Exercise aim: Starting at the top line and ending at the last, restate the records exactly.

Segment Open

Computed values

Task: estimate the DFT (PBEsol) result for a (001) slab of TaRh$_{2}$ (about 12 Å thick, with cobalt in place of the outermost rhodium).
Answer: work function 4.0 eV

Q: What does DFT (PBEsol) give for the (100) surface of tetragonal USbSe in No. 129 (slab thickness = 4.1 Å)?
A: The work function is 4.3 eV.

Task: estimate the HSE06 hybrid DFT result for the (110) surface of Hf6N5 in C2/m (9.1 Å film).
Answer: work function 3.5 eV

Task: estimate the r2SCAN meta-GGA result for the (110) surface of tetragonal Hf$_{2}$Nb$_{2}$Zn in No. 139 (slab thickness = 4.7 Å).
Answer: work function 4.4 eV

Q: What does r2SCAN meta-GGA give for the (10$\bar{1}$0) surface of hexagonal Zr$_{3}$Ir$_{2}$PdAl$_{3}$ in No. 189 (slab thickness = 6.2 Å)?
A: The work function is 3.7 eV.

Q: What does DFT-LDA give for the (010) surface of monoclinic SiC in No. 8 (slab thickness = 7.4 Å)?
A: The work function is 5.2 eV.
Measurements on SiC (phase not stated) find a work function of 3.5 eV (apparent (Richardson) work function, thermionic emission).

Task: estimate the HSE06 hybrid DFT result for the (101) surface of Y2ScCu3 in P4/mmm (9.6 Å film).
Answer: work function 3.5 eV

Q: What does r2SCAN meta-GGA give for the (001) surface of orthorhombic ScPtAl in No. 62 (slab thickness = 11.3 Å)?
A: The work function is 3.6 eV.

Task: estimate the r2SCAN meta-GGA result for the (010) surface of NbW3Mo8 in Cmmm (4.7 Å film).
Answer: work function 4.0 eV

Q: What does DFT (PBEsol) give for a (001) slab of Sc$_{3}$Zr$_{2}$Co$_{2}$ (~15 Å thick, indexed on the ordered crystal's axes, outermost Sc replaced by Y)?
A: The work function is 2.6 eV.

Task: estimate the HSE06 hybrid DFT result for the (10$\bar{1}$1) surface of rhombohedral Pt$_{2}$NiSi$_{4}$ in No. 166 (slab thickness = 9.7 Å).
Answer: work function 4.9 eV

Q: What does r2SCAN meta-GGA give for the (110) surface of tetragonal Y$_{3}$Ru$_{2}$In in No. 123 (slab thickness = 9.7 Å)?
A: The work function is 3.6 eV.

Q: What does r2SCAN meta-GGA give for the (110) surface of cubic LaScAgGa in No. 216 (slab thickness = 7.6 Å)?
A: The work function is 3.3 eV.

Task: estimate the DFT (PBEsol) result for a (110) film of Co2Pt2NiAl (about 8 Å thick, with Cu for the outermost Al).
Answer: work function 5.2 eV

Task: estimate the WC result for the (010) surface of monoclinic Ca$_{3}$Pt$_{4}$Ga$_{2}$ in No. 12 (slab thickness = 8.5 Å).
Answer: work function 3.4 eV

Task: estimate the BEEF-vdW result for the (11$\bar{2}$0) surface of rhombohedral SrAg$_{2}$Zn in No. 166 (slab thickness = 9.1 Å).
Answer: work function 3.7 eV

Task: estimate the DFT (PBEsol) result for the (100) surface of IrRh3 in I4/mmm (3.8 Å film).
Answer: work function 5.3 eV

Q: What does DFT (PBEsol) give for the (100) surface of orthorhombic CaMgCu in No. 57 (slab thickness = 11.4 Å)?
A: The work function is 2.8 eV.

Task: estimate the HSE06 hybrid DFT result for a (0001) slab of Sc$_{2}$Ni$_{6}$Si (thickness: approx. 11 Å, indexing: ordered cell).
Answer: work function 4.4 eV

Task: estimate the optPBE-vdW result for the (10$\bar{1}$0) surface of hexagonal LaCoZn in No. 189 (slab thickness = 18.2 Å).
Answer: work function 3.0 eV

Q: What does DFT (PBEsol) give for the (110) surface of tetragonal TaCoAl$_{2}$ in No. 123 (slab thickness = 6.0 Å)?
A: The work function is 4.5 eV.

Task: estimate the vdW-DF2 result for the (100) surface of MnAuZn2 in I-4m2 (4.0 Å film).
Answer: work function 4.0 eV

Task: estimate the r2SCAN meta-GGA result for the (11-20) surface of FeIr2Pd in R-3m (6.7 Å film) (remark: doubtful).
Answer: work function 4.6 eV

Q: What does GAM give for the (100) surface of tetragonal Co$_{4}$Pt$_{4}$Ni in No. 139 (slab thickness = 7.9 Å)?
A: The work function is 4.6 eV.

Task: estimate the HSE06 hybrid DFT result for a (10$\bar{1}$0) slab of Ti$_{2}$NiAl$_{3}$ (~9 Å thick, indexed on the ordered crystal's axes, outermost Al replaced by Si) (remark: doubtful).
Answer: work function 4.0 eV

Task: estimate the OFR2 result for the (0001) surface of AuAg in P-3m1 (9.5 Å film) (remark: doubtful).
Answer: work function 4.9 eV

Q: What does r2SCAN meta-GGA give for the (001) surface of V3Cr2 in I4/mmm (7.3 Å film)?
A: The work function is 4.0 eV.

Task: estimate the HSE06 hybrid DFT result for a (100) slab of Pd$_{7}$Cu$_{5}$ (~7 Å slab cut parallel to {10-10} of the hexagonal parent structure, with Li occupying the outermost Cu sites).
Answer: work function 4.2 eV

Q: What does N12 give for the (110) surface of LuAlSi in Cmcm (14.7 Å film)?
A: The work function is 3.9 eV.

Q: What does DFT-LDA give for the (110) surface of orthorhombic V$_{3}$SiC in No. 63 (slab thickness = 11.5 Å)?
A: The work function is 4.0 eV.

Task: estimate the HSEsol result for the (001) surface of orthorhombic YNiAl$_{3}$ in No. 62 (slab thickness = 21.1 Å).
Answer: work function 3.0 eV

Q: What does HSE06 hybrid DFT give for the (110) surface of Co2AlSi in P4/mmm (11.4 Å film)?
A: The work function is 5.0 eV.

Segment Closed

Written answer:
Computed values

Task: estimate the DFT (PBEsol) result for a (001) slab of TaRh$_{2}$ (about 12 Å thick, with cobalt in place of the outermost rhodium).
Answer: work function 4.0 eV

Q: What does DFT (PBEsol) give for the (100) surface of tetragonal USbSe in No. 129 (slab thickness = 4.1 Å)?
A: The work function is 4.3 eV.

Task: estimate the HSE06 hybrid DFT result for the (110) surface of Hf6N5 in C2/m (9.1 Å film).
Answer: work function 3.5 eV

Task: estimate the r2SCAN meta-GGA result for the (110) surface of tetragonal Hf$_{2}$Nb$_{2}$Zn in No. 139 (slab thickness = 4.7 Å).
Answer: work function 4.4 eV

Q: What does r2SCAN meta-GGA give for the (10$\bar{1}$0) surface of hexagonal Zr$_{3}$Ir$_{2}$PdAl$_{3}$ in No. 189 (slab thickness = 6.2 Å)?
A: The work function is 3.7 eV.

Q: What does DFT-LDA give for the (010) surface of monoclinic SiC in No. 8 (slab thickness = 7.4 Å)?
A: The work function is 5.2 eV.
Measurements on SiC (phase not stated) find a work function of 3.5 eV (apparent (Richardson) work function, thermionic emission).

Task: estimate the HSE06 hybrid DFT result for the (101) surface of Y2ScCu3 in P4/mmm (9.6 Å film).
Answer: work function 3.5 eV

Q: What does r2SCAN meta-GGA give for the (001) surface of orthorhombic ScPtAl in No. 62 (slab thickness = 11.3 Å)?
A: The work function is 3.6 eV.

Task: estimate the r2SCAN meta-GGA result for the (010) surface of NbW3Mo8 in Cmmm (4.7 Å film).
Answer: work function 4.0 eV

Q: What does DFT (PBEsol) give for a (001) slab of Sc$_{3}$Zr$_{2}$Co$_{2}$ (~15 Å thick, indexed on the ordered crystal's axes, outermost Sc replaced by Y)?
A: The work function is 2.6 eV.

Task: estimate the HSE06 hybrid DFT result for the (10$\bar{1}$1) surface of rhombohedral Pt$_{2}$NiSi$_{4}$ in No. 166 (slab thickness = 9.7 Å).
Answer: work function 4.9 eV

Q: What does r2SCAN meta-GGA give for the (110) surface of tetragonal Y$_{3}$Ru$_{2}$In in No. 123 (slab thickness = 9.7 Å)?
A: The work function is 3.6 eV.

Q: What does r2SCAN meta-GGA give for the (110) surface of cubic LaScAgGa in No. 216 (slab thickness = 7.6 Å)?
A: The work function is 3.3 eV.

Task: estimate the DFT (PBEsol) result for a (110) film of Co2Pt2NiAl (about 8 Å thick, with Cu for the outermost Al).
Answer: work function 5.2 eV

Task: estimate the WC result for the (010) surface of monoclinic Ca$_{3}$Pt$_{4}$Ga$_{2}$ in No. 12 (slab thickness = 8.5 Å).
Answer: work function 3.4 eV

Task: estimate the BEEF-vdW result for the (11$\bar{2}$0) surface of rhombohedral SrAg$_{2}$Zn in No. 166 (slab thickness = 9.1 Å).
Answer: work function 3.7 eV

Task: estimate the DFT (PBEsol) result for the (100) surface of IrRh3 in I4/mmm (3.8 Å film).
Answer: work function 5.3 eV

Q: What does DFT (PBEsol) give for the (100) surface of orthorhombic CaMgCu in No. 57 (slab thickness = 11.4 Å)?
A: The work function is 2.8 eV.

Task: estimate the HSE06 hybrid DFT result for a (0001) slab of Sc$_{2}$Ni$_{6}$Si (thickness: approx. 11 Å, indexing: ordered cell).
Answer: work function 4.4 eV

Task: estimate the optPBE-vdW result for the (10$\bar{1}$0) surface of hexagonal LaCoZn in No. 189 (slab thickness = 18.2 Å).
Answer: work function 3.0 eV

Q: What does DFT (PBEsol) give for the (110) surface of tetragonal TaCoAl$_{2}$ in No. 123 (slab thickness = 6.0 Å)?
A: The work function is 4.5 eV.

Task: estimate the vdW-DF2 result for the (100) surface of MnAuZn2 in I-4m2 (4.0 Å film).
Answer: work function 4.0 eV

Task: estimate the r2SCAN meta-GGA result for the (11-20) surface of FeIr2Pd in R-3m (6.7 Å film) (remark: doubtful).
Answer: work function 4.6 eV

Q: What does GAM give for the (100) surface of tetragonal Co$_{4}$Pt$_{4}$Ni in No. 139 (slab thickness = 7.9 Å)?
A: The work function is 4.6 eV.

Task: estimate the HSE06 hybrid DFT result for a (10$\bar{1}$0) slab of Ti$_{2}$NiAl$_{3}$ (~9 Å thick, indexed on the ordered crystal's axes, outermost Al replaced by Si) (remark: doubtful).
Answer: work function 4.0 eV

Task: estimate the OFR2 result for the (0001) surface of AuAg in P-3m1 (9.5 Å film) (remark: doubtful).
Answer: work function 4.9 eV

Q: What does r2SCAN meta-GGA give for the (001) surface of V3Cr2 in I4/mmm (7.3 Å film)?
A: The work function is 4.0 eV.

Task: estimate the HSE06 hybrid DFT result for a (100) slab of Pd$_{7}$Cu$_{5}$ (~7 Å slab cut parallel to {10-10} of the hexagonal parent structure, with Li occupying the outermost Cu sites).
Answer: work function 4.2 eV

Q: What does N12 give for the (110) surface of LuAlSi in Cmcm (14.7 Å film)?
A: The work function is 3.9 eV.

Q: What does DFT-LDA give for the (110) surface of orthorhombic V$_{3}$SiC in No. 63 (slab thickness = 11.5 Å)?
A: The work function is 4.0 eV.

Task: estimate the HSEsol result for the (001) surface of orthorhombic YNiAl$_{3}$ in No. 62 (slab thickness = 21.1 Å).
Answer: work function 3.0 eV

Q: What does HSE06 hybrid DFT give for the (110) surface of Co2AlSi in P4/mmm (11.4 Å film)?
A: The work function is 5.0 eV.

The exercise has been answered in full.